Task description: In the listing below, find each line that holds "obtain" and list it.

──────── Data segment

Calculated properties

With TM, we obtain for rhombohedral VTi2WC4 [No. 160] a calculated Eg of 0.00 eV.
With DFT (LDA), we obtain for TiCo4Ga [F-43m] a calculated Eg of 0.00 eV.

────────────────

Result for this task:
With TM, we obtain for rhombohedral VTi2WC4 [No. 160] a calculated Eg of 0.00 eV.
With DFT (LDA), we obtain for TiCo4Ga [F-43m] a calculated Eg of 0.00 eV.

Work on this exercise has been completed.